EXERCISE DETAILS:
Go through the data and copy each line that holds "magnetic".

AVAILABLE RECORDS:
DFT results

At the DFT-PBEsol level, the (100) surface of In3AsSb2 (Cmc2_1, no. 36) (t_film = 8.7 Å) shows a D(E) averaged from about 0.2 eV below to about 0.2 eV above EF of 0.377 states/eV per atom.
At the BLYP level, the (010) surface of CuNiZr2 (P2_1/m, no. 11) (t_film = 6.2 Å) shows a D(E) averaged from about 0.2 eV below to about 0.2 eV above EF of 1.073 states/eV per atom.
At the DFT (LDA) level, a thin film exposing the (101) face of PdCo2Fe2 (thickness ≈ 11 Å, indices referred to the ordered cell, Ir substituted for the outermost Co) shows a D(E) averaged from about 0.2 eV below to about 0.2 eV above EF of 0.912 states/eV per atom, a spin polarisation of the electronic states near the Fermi level of -32.21 % and a highest spin magnetic moment among all atomic sites of 3.087 μ_B.
At the DFT-HSE06 level, the (100) surface of GaAg3Pd4 (I4/mmm, no. 139) (t_film = 10.4 Å) shows a D(E) averaged from about 0.2 eV below to about 0.2 eV above EF of 0.197 states/eV per atom.
At the SG4 level, the (11-20) surface of Pt2PdSb2 (R-3m, no. 166) (t_film = 8.0 Å) shows a D(E) averaged from about 0.2 eV below to about 0.2 eV above EF of 0.516 states/eV per atom.
According to DFT-HSE06, the (110) surface of PtTa (P4/nmm, no. 129) (t_film = 14.2 Å) (remark: doubtful) has a D(E) averaged from about 0.2 eV below to about 0.2 eV above EF of 0.509 states/eV per atom.
At the DFT-r2SCAN level, the (11-20) surface of Al5CuCo (R3m, no. 160) (t_film = 7.0 Å) shows a D(E) averaged from about 0.2 eV below to about 0.2 eV above EF of 0.375 states/eV per atom, a spin polarisation of the electronic states near the Fermi level of -8.01 % and a highest spin magnetic moment among all atomic sites of 1.613 μ_B.
At the DFT-r2SCAN level, Co2Fe6N (I4/mmm, no. 139) shows a D(E) averaged from about 0.2 eV below to about 0.2 eV above EF of 0.428 states/eV per atom, a spin polarisation of the electronic states near the Fermi level of -10.10 % and a highest spin magnetic moment among all atomic sites of 2.879 μ_B.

EXERCISE RESULT:
At the DFT (LDA) level, a thin film exposing the (101) face of PdCo2Fe2 (thickness ≈ 11 Å, indices referred to the ordered cell, Ir substituted for the outermost Co) shows a D(E) averaged from about 0.2 eV below to about 0.2 eV above EF of 0.912 states/eV per atom, a spin polarisation of the electronic states near the Fermi level of -32.21 % and a highest spin magnetic moment among all atomic sites of 3.087 μ_B.
At the DFT-r2SCAN level, the (11-20) surface of Al5CuCo (R3m, no. 160) (t_film = 7.0 Å) shows a D(E) averaged from about 0.2 eV below to about 0.2 eV above EF of 0.375 states/eV per atom, a spin polarisation of the electronic states near the Fermi level of -8.01 % and a highest spin magnetic moment among all atomic sites of 1.613 μ_B.
At the DFT-r2SCAN level, Co2Fe6N (I4/mmm, no. 139) shows a D(E) averaged from about 0.2 eV below to about 0.2 eV above EF of 0.428 states/eV per atom, a spin polarisation of the electronic states near the Fermi level of -10.10 % and a highest spin magnetic moment among all atomic sites of 2.879 μ_B.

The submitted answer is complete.